The required output is a single number: how many lines of the material contain the string "failed".

● SOURCE MATERIAL
▼

Neural-network predictions for materials that may not exist.

[ML-HSE06 + SOC] Ge/SiGe (40.625% Ge) grown on Si0.25Ge0.75(110) (remark: this method failed a lab check): conduction-band offset (second layer minus the first layer) = -0.19 eV
[ML-r2SCAN with HSE06 band edges] La3In on 6H-SiC(000-1) (remark: this method failed a lab check): n-type barrier height = 1.88 eV
[ML-r2SCAN+rVV10 with HSE06 band edges] 1L WSSe (S side down)/Au(100) (remark: this method failed a lab check): n-type barrier height = 0.66 eV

▲

● EXERCISE ANSWER
3